AIM OF THE TASK – Work out the number of lines that hold "orbit" in the listing, and give that number with no other text.

DATA FOR ANALYSIS –
ML-HSE06 predicts that CsCdSbTe₃ [P2₁/m, monoclinic] has an estimated smallest valence-to-conduction band separation at the same k-point of 1.49 eV. ML-r2SCAN predicts that Zn₂Ag₃PuO₆ [C2/m, monoclinic] has an estimated smallest valence-to-conduction band separation at the same k-point of 0.84 eV. ML-HSE06 gives Ba₃NiAs₂O₉ [P6₃/mmc, hexagonal] an estimated smallest valence-to-conduction band separation at the same k-point of 4.84 eV. ML-GW (G0W0@r²SCAN) gives LaAl₆AuO₁₂ [P1, triclinic] an estimated smallest valence-to-conduction band separation at the same k-point of 4.44 eV. ML-HSE06 predicts that Ba₄As₂Se [I4₁/amd, tetragonal] has an estimated smallest valence-to-conduction band separation at the same k-point of 1.31 eV. ML-HSE06 predicts that BaCa₂PuRe₂N₈ [P-3m1, trigonal] has an estimated smallest valence-to-conduction band separation at the same k-point of 2.10 eV. ML-r²SCAN+rVV10 predicts that C₁₀H₁₈N₈NiB₂ [P-1, triclinic] has an estimated smallest valence-to-conduction band separation at the same k-point of 2.55 eV. ML-r2SCAN predicts that Cs₂Li₃GaO₄ [P2₁/c, monoclinic] has an estimated smallest valence-to-conduction band separation at the same k-point of 4.40 eV. ML-HSE06 gives Na₆Sn₂(BO₃)₄(CrO₄) [Fd-3, cubic] an estimated smallest valence-to-conduction band separation at the same k-point of 3.52 eV. ML-HSE06 gives Sn₄Te₃S [P2₁/c, monoclinic] an estimated smallest valence-to-conduction band separation at the same k-point of 0.65 eV. ML-r²SCAN+rVV10 predicts that La₄Po₃Sb₅F₉ [C2, monoclinic] has an estimated smallest valence-to-conduction band separation at the same k-point of 0.71 eV. ML-r2SCAN predicts that AcGeO2(BO3) [P-1] has an estimated smallest valence-to-conduction band separation at the same k-point of 4.58 eV. ML-HSE06 gives AsHKN4O [P21/c] an estimated smallest valence-to-conduction band separation at the same k-point of 5.14 eV. ML-HSE06 predicts that AlCoO₃ [Pnma, orthorhombic] has an estimated smallest valence-to-conduction band separation at the same k-point of 3.85 eV. ML-HSE06 predicts that KLiNp₂Cl₁₂ [C2/m, monoclinic] has an estimated smallest valence-to-conduction band separation at the same k-point of 2.28 eV. ML-r²SCANh gives Ca₃Mg₂O₇ [Cmc2₁, orthorhombic] an estimated smallest valence-to-conduction band separation at the same k-point of 4.33 eV. ML-r2SCAN gives Na3CdSn2BiF12 [P-1] an estimated smallest valence-to-conduction band separation at the same k-point of 3.60 eV. ML-HSE06 predicts that NaAc(CO₃)₂ [Pmc2₁, orthorhombic] has an estimated smallest valence-to-conduction band separation at the same k-point of 6.69 eV. ML-HSE06 gives Ta₂Zn₄Re₃N₁₃ [Cm, monoclinic] an estimated smallest valence-to-conduction band separation at the same k-point of 2.40 eV. ML-r²SCAN+rVV10 gives IrSeF [P4₂mc, tetragonal] an estimated smallest valence-to-conduction band separation at the same k-point of 1.20 eV. ML-HSE06 gives Tl₂FePu₃O₁₂ [C2/m, monoclinic] an estimated smallest valence-to-conduction band separation at the same k-point of 2.02 eV. ML-r²SCAN+rVV10 gives Na₂PbHgCl₆ [P2₁/c, monoclinic] an estimated smallest valence-to-conduction band separation at the same k-point of 3.11 eV. ML-HSE06 gives K₂Tm₄O₆(CO₃) [Cm, monoclinic] (remark: 4f levels left out) an estimated smallest valence-to-conduction band separation at the same k-point of 5.65 eV. ML-HSE06 predicts that KAlWSiN4 [R3m] has an estimated smallest valence-to-conduction band separation at the same k-point of 2.32 eV.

Machine-learning estimates for possibly hypothetical materials

Within ML-r2SCANh, BaAl₂SiTe₆ (space group P1) (remark: without LO-TO splitting) is found to have a maximum zone-center phonon frequency (no LO-TO splitting) of 394 cm-1.
Na₂NiSi₂S₆ (space group C2) was studied in ML-DFT-r2SCAN (remark: without LO-TO splitting), where its maximum zone-center phonon frequency (no LO-TO splitting) equals 567 cm-1.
YPdSn (P4/nmm) by ML-r2SCAN+rVV10, from the Fermi surface -> average plasma frequency 4.07 eV
HoV6ZnPd2Au (P21/m) by ML-r²SCAN -> ħω_p 2.07 eV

## Ta2NiSe6 homobilayer
ML-r²SCAN+rVV10 results
remark: this method failed a lab check
W_sep: 0.34 J/m^2

## amorphous Mg63Al20Si17 oxide
ML-HSE06 hybrid DFT results
remark: a learned potential made the glass
predicted band gap Eg including band-tail states: 4.8 eV

## amorphous SiO2/HfO2 with an oxide layer of 50% Lu and 50% Pa
ML-r2SCAN meta-GGA results
remark: a learned potential made the glass; this method failed a lab check; the HfO2 is largely crystalline
threshold voltage shift: -0.09 V

## amorphous La43Sb7S38Te12
ML-r²SCAN+rVV10 results
remark: a learned potential made the glass
density: 5.6 g/cm³

## CuBa2LiP2 (P-6m2)
ML-DD-RSH-CAM with spin-orbit coupling results
predicted energy gap: 1.0 eV

## melt-quenched amorphous Ga0.95Sr0.05O1.48
ML-r²SCAN+rVV10 results
remark: a learned potential made the glass
density: 5.2 g/cm³

## a-Cu0.54Ta0.25B0.21
ML-r2SCAN meta-GGA results
remark: a learned potential made the glass
density: 11.2 g/cm³

## CaPdCd (Pnma), neutral Ca vacancy, Ca-rich
ML-r2SCAN meta-GGA results
formation energy: 2.6 eV

## V2AlGeO8 (P-1)
ML-r²SCANh results
remark: without LO-TO splitting
highest-frequency Γ mode without LO–TO splitting: 897 cm-1

## fcc Cu (100) contact on cubic CsH (100)
ML-r²SCAN+rVV10 with HSE06 band edges results
remark: this method failed a lab check
electron Schottky barrier: 0.4 eV

## CuHgGe2GaTe5 (P2_1), La interstitial
an ML model of the study of a defect (r²SCAN+rVV10, against HSE06's band edges) results
remark: further charges may be stable
mid-gap defect formation energy in the most favourable chemical-potential limit: 3.0 eV

## LaScxIn1−xO3 (x = 0.5)/BaSnO3 heterojunction, pseudomorphic on PbHfO3(001)
an ML model of a dielectric-dependent hybrid + SOC results
remark: this method failed a lab check
VBM of the first layer relative to the second layer: 0.5 eV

Surrogate-model predictions for possibly hypothetical materials (not calculations):

Crystal & Space group & Method & Result \\
\hline
F$_8$GaNa$_5$ & I-4, no. 82 & ML-HSE06 & birefringence Δn 0.000 \\
C$_4$N$_{25}$Ni$_6$W$_{15}$ & R-3m, no. 166 & ML-r²SCAN & FM stabilisation energy against the most favourable competing order -7 meV per magnetic atom \\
# ML estimates for real and hypothetical materials

At the ML-r2SCAN meta-GGA level, TiIr₂ in Fd3̄m (remark: without LO-TO splitting) shows a top optical phonon of 278 cm-1.

At the ML-r2SCAN meta-GGA level, Ti₈In₇Co₉W₂ in Im3̄m (remark: without LO-TO splitting) shows a top optical phonon of 294 cm-1.

According to ML-r2SCAN meta-GGA, Na₅Np₃O₁₂ in P6̄2m (remark: without LO-TO splitting) has a top optical phonon of 765 cm-1.

According to ML-HSE06 hybrid DFT, CrO(PO₄) in Pnma (remark: without LO-TO splitting) has a top optical phonon of 1234 cm-1.

At the ML-r²SCANh level, SrLa₂(TeO₃)₄ in P1̄ (remark: without LO-TO splitting) shows a top optical phonon of 804 cm-1.

At the ML-HSE06 hybrid DFT level, BaCaZr₂O₆ in I4mm (remark: without LO-TO splitting) shows a top optical phonon of 800 cm-1.

At the ML-PBE0 level, HfPoO₄ in Pmc2₁ (remark: without LO-TO splitting) shows a top optical phonon of 740 cm-1.

At the ML-r2SCAN meta-GGA level, ScZr₃C₂S₂ in P3m1 (remark: without LO-TO splitting) shows a top optical phonon of 574 cm-1.

At the ML-r2SCAN meta-GGA level, strontium orthovanadate in R3̄ (remark: without LO-TO splitting) shows a top optical phonon of 904 cm-1.

At the ML-r²SCAN0 level, Ba₂Ge₃O₈ in C2/m (remark: without LO-TO splitting) shows a top optical phonon of 741 cm-1.

At the ML-r²SCAN+U level, SrScCr₃SnP₂O₁₄ in P2₁ (remark: without LO-TO splitting) shows a top optical phonon of 1073 cm-1.

According to ML-r2SCAN meta-GGA, MgAl₂C₂ in P3̄m1 (remark: without LO-TO splitting) has a top optical phonon of 669 cm-1.

According to ML-r2SCAN meta-GGA, Ga₂Sn₂S₅ in I4mm (remark: without LO-TO splitting) has a top optical phonon of 369 cm-1.

At the ML-r2SCAN meta-GGA level, CaLaON in Pca2₁ (remark: without LO-TO splitting) shows a top optical phonon of 511 cm-1.

According to ML-PBE0, Lu₆GeO₁₁ in Cmc2₁ (remark: without LO-TO splitting) has a top optical phonon of 771 cm-1.

According to ML-r²SCAN+U, La₈Ti₅ReO₂₄ in R3̄ (remark: without LO-TO splitting) has a top optical phonon of 773 cm-1.

According to ML-r2SCAN meta-GGA, RuW₇S₁₆ in Amm2 (remark: without LO-TO splitting) has a top optical phonon of 443 cm-1.

According to ML-HSE06 hybrid DFT, LaFe₃O₆ in Pna2₁ (remark: without LO-TO splitting) has a top optical phonon of 738 cm-1.

According to ML-r²SCAN+rVV10, LiNb₆Cu₃Ag₂Te₁₂ in P1̄ (remark: without LO-TO splitting) has a top optical phonon of 285 cm-1.

At the ML-r²SCAN+rVV10 level, Mg₂Ag₆Sn₃HgSe₁₂ in I4̄2d (remark: without LO-TO splitting) shows a top optical phonon of 292 cm-1.

At the ML-r2SCAN meta-GGA level, Zr6FeGa2 in P-62m (remark: without LO-TO splitting) shows a top optical phonon of 218 cm-1.

At the ML-r2SCAN meta-GGA level, CaZr(PO₄)₂ in Pnma (remark: without LO-TO splitting) shows a top optical phonon of 1213 cm-1.

According to ML-r2SCAN meta-GGA, Ga2Pt2Ge in C2/c (remark: without LO-TO splitting) has a top optical phonon of 246 cm-1.

At the ML-r²SCANh level, Zr15In2W4O44 in Pbca (remark: without LO-TO splitting) shows a top optical phonon of 877 cm-1.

Properties predicted by machine learning for known or invented materials (not simulated directly)

Task: estimate the ML-r2SCAN+rVV10 result for BeO(11-20) [P6₃mc] on TiO₂(112) [I4₁/amd].
Answer: shortest interfacial contact distance 1.60 Å

Q: What does ML-r²SCAN give for tetragonal CrLu₂O₂ (I4/mmm)?
A: The electronic density of states at the Fermi level N(EF) is 0.167 per eV per atom.

Q: What does ML-r²SCAN give for tetragonal BiAg₇Mg₈ (P4/mmm)?
A: The ε2 at 1 eV excluding the intraband (Drude) term is 44.3.

Q: What does ML-r²SCAN give for Ca3PtP2 (Pnma)?
A: The estimated SOC-corrected minimum direct gap is 0.22 eV.

Q: What does ML-r2SCAN+rVV10 give for triclinic CuCaBaTe₃ (P1)?
A: The ε2 at 0.75 eV excluding the intraband (Drude) term is 9.6.

Task: estimate the ML-r²SCAN result for Ca3BN3 (P4/mmm).
Answer: band-gap shift per unit pressure 4 meV/GPa

Q: What does ML-HSE06 give for monoclinic PdMn₂S₆ (C2/m)?
A: The αe is 34.7 Å³ per formula unit.

Task: estimate the ML-r2SCAN+rVV10 result for tetragonal MgCaSb₂ (P4/nmm).
Answer: λ_dip (reflectance) 655 nm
Predictions of a model fitted to DFT for known or invented materials (not first-principles results):

[ML-r²SCAN] BaLa4Co5O12 in P4/m: mdh* = 7.4 mₑ
[ML-r²SCAN shifted to the HSE06 gap] Ba3ZnCuSi6O17 in Ama2: birefringence at 589 nm = 0.029
[ML-r²SCAN] ScZn2Sn2 in C2/m: interband ε2 averaged over 800–2500 nm = 45.8
[ML-r²SCAN+U] Ni2Pb3O8 in C2/m: heat of formation with spin-orbit effects included = -0.99 eV atom⁻¹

| crystal | functional | remark | ideal work of separation [J m-2] |
|---|---|---|---|
| VP (10-10) on a SnO₂ (100) substrate | ML-r²SCAN+rVV10 | this method failed a lab check | 1.70 |
| Pm-3m ScRh3(100) on P63mc BeO(11-20) | ML-r²SCAN+rVV10 | this method failed a lab check | 1.25 |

Estimates, from a fitted model

Columns: ML-estimated formation enthalpy per atom [eV/at.]; ML-estimated volume per atom [Å³]; ML-estimated melting temperature T_m [K]; ML-estimated linear expansion coefficient [ppm/°C]
Be2Ge, -0.09, 12.40, 1600, 9.8
Au2Lu4O9 [Pbcn], -2.71, 12.95, 2000, 8.2
MoOSe, -1.35, 15.85, 1600, 8.7
BiCu3As3 [Pnma], -0.06, 18.50, 770, 15.2
InCs4Se2Cl15, -1.33, 30.8, 700, 40.1
HfTe2I12, -0.40, 42.5, 620, 31.6
CoPb3ClO10, -0.87, 14.92, 930, 15.6
Ba7F12Br2, -4.00, 20.4, 1400, 24.4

Predictions of a model fitted to DFT for materials that may not exist (not first-principles results):

crystal & symmetry & case & method & remark & defect formation energy at the valence band maximum (q = 0) [eV] \\
\hline
Zn₄Te₃S & Pmm2, No. 25 & tellurium-on-zinc antisite (Te_Zn), in the growth regime where the defect forms most readily & ML-r2SCAN+rVV10 with HSE06 band edges & further charges may be stable & 1.80 \\
Cu₂HgGeS₄ & Pmn2₁, No. 31 & manganese replacing copper (Mn_Cu), in the growth regime where the defect forms most readily & ML-r2SCAN with HSE06 band edges & further charges may be stable & 0.78 \\
Ge₃SiO₈ & I4̄2m, No. 121 & silicon-on-germanium antisite (Si_Ge), in the growth regime where the defect forms most readily & ML-r2SCAN with HSE06 band edges & further charges may be stable & -0.09 \\
MgBeGe₂P₄ & I4̄, No. 82 & magnesium-on-beryllium antisite (Mg_Be), in the growth regime where the defect forms most readily & ML-r2SCAN with HSE06 band edges & further charges may be stable & 0.17 \\
beta-Mg₂V₂O₇ & - & palladium replacing vanadium (Pd_V), in the growth regime where the defect forms most readily & ML-r2SCAN with HSE06 band edges & further charges may be stable & 3.04 \\
In3AlAs4 & P-43m & Si on Al's site, in the growth that favours it most & ML-r2SCAN+rVV10 with HSE06 band edges & further charges may be stable & 0.68 \\
Ba₃(AsO₄)₂ & R3̄m, No. 166 & hydrogen in an interstitial position (Hᵢ), in the growth regime where the defect forms most readily & ML-r2SCAN with HSE06 band edges & further charges may be stable & 2.52 \\
Y₂Ga₃N₅ & I2₁2₁2₁, No. 24 & nitrogen interstitial (Nᵢ), in the growth regime where the defect forms most readily & ML-r2SCAN with HSE06 band edges & further charges may be stable & 3.18 \\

Approximate values from a learned model for materials that may not exist (not simulated directly):

ML-DFT-r2SCAN run on tetragonal Pt₃Pd₉In₄Y₁₆La₈ in P4̄m2, No. 115 finished: plasma frequency = 2.0 eV
ML-DFT-r2SCAN run on triclinic ordered Ca₂Mg₀.₅Zn₂.₅ in P1̄, No. 2 finished: plasma frequency = 4.2 eV
ML-DFT-r2SCAN run on tetragonal VMn₇Sc₂Ca₂H₆ in P4mm, No. 99 finished: plasma frequency = 1.8 eV
ML-r2SCAN, from the Fermi surface run on tetragonal CuTlS₂ in I4̄2d, No. 122 finished: mean plasma frequency = 0.3 eV
ML-DFT-r2SCAN run on orthorhombic RhMgSi₃ in Imm2, No. 44 finished: plasma frequency = 4.2 eV
ML-DFT-r2SCAN run on tetragonal PtRu₃La₂Ge₄ in P4̄m2, No. 115 finished: plasma frequency = 3.6 eV
ML-DFT-r2SCAN run on tetragonal Al₃PdAu₄Ba₂ in P4̄m2, No. 115 finished: plasma frequency = 4.2 eV
ML-DFT-r2SCAN run on tetragonal MnMgY₂ in P4/mmm, No. 123 finished: plasma frequency = 3.3 eV
ML-DFT-r2SCAN run on tetragonal Rh₂ScSi₂ in P4/nmm, No. 129 finished: plasma frequency = 4.1 eV
ML-DFT-r2SCAN run on tetragonal PtCa₂Si₂ in P4/mbm, No. 127 finished: plasma frequency = 3.2 eV
ML-DFT-r2SCAN run on tetragonal RhPd₂Ge in P4/mmm, No. 123 finished: plasma frequency = 4.0 eV
ML-DFT-r2SCAN run on hexagonal ordered Hf₂In₀.₅Al₀.₅C in P6̄m2, No. 187 finished: plasma frequency = 4.1 eV
ML-DFT-r2SCAN run on orthorhombic La₃PN in Cmcm, No. 63 finished: plasma frequency = 2.4 eV
ML-DFT-r2SCAN run on monoclinic MnTi₂C₃ in C2/m, No. 12 finished: plasma energy in r2SCAN = 3.2 eV
ML-DFT-r2SCAN run on tetragonal WRh₂PdCr₆V₆ in P4̄m2, No. 115 finished: plasma frequency = 3.0 eV
ML-DFT-r2SCAN run on NbGa2Al in I4/mmm finished: plasma frequency = 2.0 eV
ML-DFT-r2SCAN run on cubic PdIr₂Cu₈Sr₃ in Fm3̄m, No. 225 finished: plasma frequency = 2.8 eV
ML-DFT-r2SCAN run on monoclinic Pd₄Zn₂Al₈Sc₃Sr₃ in C2/m, No. 12 finished: plasma frequency = 3.1 eV
ML-DFT-r2SCAN run on MgZn2AsN in P-3m1 finished: plasma frequency = 1.8 eV
ML-DFT-r2SCAN run on monoclinic In₂₅Al₆Mg₅Ge₄ in P2/m, No. 10 finished: plasma frequency = 4.7 eV
ML-r2SCAN+U run on monoclinic Mn₄Eu₂PO₁₁ in Pm, No. 6 finished: plasma frequency = 0.5 eV
ML-r2SCAN, from the Fermi surface run on orthorhombic Cr₃CsS₃ in Fmmm, No. 69 finished: mean plasma frequency = 1.3 eV
ML-r2SCAN+rVV10 run on trigonal BiPd₂NdSb in P3m1, No. 156 finished: plasma frequency = 4.2 eV
ML-DFT-r2SCAN run on orthorhombic RhNbAs₂ in Pnma, No. 62 finished: plasma frequency = 2.9 eV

Compound & Space group & Theory & Result \\
\hline
Nb$_{11}$Ir$_{2}$ & R$\bar{3}$m & ML-DFT (r2SCAN) & ħω_p 4.55 eV \\
LaMg$_{6}$Si$_{2}$ & P4/mmm & ML-DFT (r2SCAN) & ħω_p 4.17 eV \\
TiNb$_{5}$SnTe & Pmm2 & ML-r²SCAN+rVV10 & ħω_p 2.85 eV \\
Ca$_{10}$Ge$_{3}$Be$_{3}$ & P$\bar{6}$2m & ML-DFT (r2SCAN) & ħω_p 1.82 eV \\
Nb2MnCo9 & P4/mmm & ML-DFT (r2SCAN) & ħω_p 3.37 eV \\
La$_{8}$RhPt$_{5}$ & I$\bar{4}$ & ML-DFT (r2SCAN) & ħω_p 2.02 eV \\
LiPrSi & I$\bar{4}$ & ML-DFT (r2SCAN) & ħω_p 0.59 eV \\
Sr$_{2}$Th$_{2}$Zr$_{3}$CuGe$_{4}$N$_{4}$ & P4mm & ML-DFT (r2SCAN) & ħω_p 2.91 eV \\
AlRe$_{3}$SbMo$_{10}$Pd$_{3}$ & P4/mmm & ML-DFT (r2SCAN) & ħω_p 3.71 eV \\
Mg$_{2}$Au$_{9}$ & C2/m & ML-DFT (r2SCAN) & ħω_p 6.71 eV \\
Y$_{2}$HfP$_{3}$ & I4/mmm & ML-DFT (r2SCAN) & ħω_p 4.50 eV \\
SrMn$_{3}$ & R$\bar{3}$m & ML-DFT (r2SCAN) & ħω_p 1.82 eV \\
CuCoO$_{3}$ & Cmmm & ML-r²SCAN+U & ħω_p 1.54 eV \\
La2Au3Zn6 & P-62m & ML-DFT (r2SCAN) & ħω_p 3.95 eV \\
Ni$_{3}$RuPt & P$\bar{1}$ & ML-DFT (r2SCAN) & ħω_p 3.72 eV \\
Y$_{3}$AgCr$_{2}$ & P4/mmm & ML-DFT (r2SCAN) & ħω_p 3.10 eV \\
La$_{6}$CoRu$_{2}$Ag & R3 & ML-DFT (r2SCAN) & ħω_p 2.10 eV \\
SrRhScGa$_{2}$ & P4/nmm & ML-DFT (r2SCAN) & ħω_p 3.42 eV \\
HfZr$_{3}$Nb$_{8}$ & R3m & ML-DFT (r2SCAN) & ħω_p 4.17 eV \\
Cu$_{4}$Al & P2$_{1}$/m & ML-DFT (r2SCAN) & ħω_p 7.89 eV \\
V$_{2}$Ag$_{3}$IrO$_{7}$ & P4$_{2}$/mnm & ML-DFT (r2SCAN) & ħω_p 1.85 eV \\
Zr$_{2}$Ni$_{6}$Pt & C2/m & ML-DFT (r2SCAN) & ħω_p 3.17 eV \\
Y4PdP8 & Pmm2 & ML-DFT (r2SCAN) & ħω_p 3.42 eV \\
Hf$_{5}$MnCo$_{4}$ & P4/mmm & ML-DFT (r2SCAN) & ħω_p 3.62 eV \\
AuAlSi$_{2}$ & P2$_{1}$/m & ML-r²SCAN, from the Fermi surface & average plasma frequency 3.47 eV \\
AlSn$_{2}$Bi & P$\bar{3}$ & ML-r²SCAN+rVV10 & ħω_p 5.05 eV \\
Sc$_{2}$TiRh$_{3}$Si$_{4}$ & Cmcm & ML-DFT (r2SCAN) & ħω_p 3.23 eV \\
Ni$_{3}$In & Pmmm & ML-DFT (r2SCAN) & ħω_p 4.08 eV \\
Ta$_{4}$TiMnC$_{3}$ & P6$_{3}$/mmc & ML-DFT (r2SCAN) & ħω_p 2.74 eV \\
La$_{2}$Au$_{4}$NiSi$_{3}$ & P$\bar{4}$m2 & ML-DFT (r2SCAN) & ħω_p 4.07 eV \\
Sc$_{2}$As$_{3}$Se & P4mm & ML-r²SCAN, from the Fermi surface & average plasma frequency 5.63 eV \\
Sr$_{7}$La$_{7}$Hf$_{2}$Al$_{2}$ & R$\bar{3}$m & ML-DFT (r2SCAN) & ħω_p 1.60 eV \\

Q: What does ML-r2SCAN+rVV10 with HSE06 band edges give for Fm-3m KH(110) on R-3c Al2O3(0001)?
A: The valence band step from the substrate to the film is 2.0 eV.

Task: estimate the ML-HSE06 result for CuNiHfO4 [Pc].
Answer: electronic part of the relative permittivity (εel) 4.6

Formula; Method; Remark; Formation energy [eV atom⁻¹]
amorphous Cu54In26Si20 oxide; ML-r2SCAN+rVV10; a learned potential made the glass; -1.84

Predictions of a model fitted to DFT for materials that may not exist (not first-principles results)

ML-r2SCAN run on K2HAsO4·6H2O (Cc, no. 9) finished: bulk modulus B = 27 GPa
ML-r2SCAN run on (1 1 0)-oriented KC2PO4Hf4H6 surface (Fdd2, no. 43) finished: VBM depth below vacuum = 4.2 eV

LuYO2(O2) [Cm], substitutional Cl on the O site (ClO) by ML-DD-RSH-CAM (remark: further charges may be stable) => transition level above valence band (0/-1) 3.8 eV
Li2SiB3 [R-3m] by ML-TASK => estimated band gap 1.8 eV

# Predictions of a model fitted to DFT for real and hypothetical materials

MnGeTe (Pbca), (001) surface, from the bulk band edges | ML-r2SCAN | ionisation energy: 4.96 eV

| formula | symmetry | functional | remark | result |
|---|---|---|---|---|
| a-HfSiO4 covered by crystalline MoC, interfacial oxygen 7 nm⁻² | - | ML-r²SCAN | a learned potential made the glass | unrelaxed work of separation 1.42 J/m² |
| monoclinic Ba6SeS5 | C2/m | ML-r2SCAN and r2SCAN+rVV10 | - | static dielectric constant 12.9 |
| monoclinic RbH12C17N3O12 | P2_1/c | ML-HSE06 | - | electronic permittivity 2.82 |
| (001)-oriented tetragonal BeCu3Te4 surface | I-42m | ML-r2SCAN+rVV10 | - | surface energy 0.54 J/m2 |
| triclinic LiCs2Br3 | P1 | ML-r2SCAN+rVV10 | - | hole mass 5.7 m_e |
| tetragonal BaLiAs | I-4m2 | ML-r2SCAN, without spin-orbit coupling, over all directions | - | mean electron effective mass 0.40 m_e |
| tetragonal Pd5HfAs | P4/mmm | ML-PBEsol | - | predicted band gap 0.00 eV |
| NbRh on InAlAs2(110) | - | ML-r2SCAN with HSE06 band edges | this method failed a lab check | electron barrier 0.49 eV |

Crystal & Space group & System & Theory & Remark & Result \\
\hline
Ca$_6$Hg$_{23}$ (331) & Fm$\bar{3}$m, cubic & - & ML-DFT (r2SCAN) & - & electron work function 3.7 eV \\
In3Re on amorphous ZrO2 & - & - & ML-DFT (r2SCAN) & a learned potential made the glass; this method failed a lab check & eWF 4.0 eV \\
RbH(100) [Fm$\bar{3}$m]/TmOI(001) [P4/nmm] heterointerface & - & - & ML-r2SCAN+rVV10 with HSE06 band edges & 4f levels left out & E$_v$(RbH) - E$_v$(TmOI) 2.3 eV \\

THE COMPLETED TASK – 3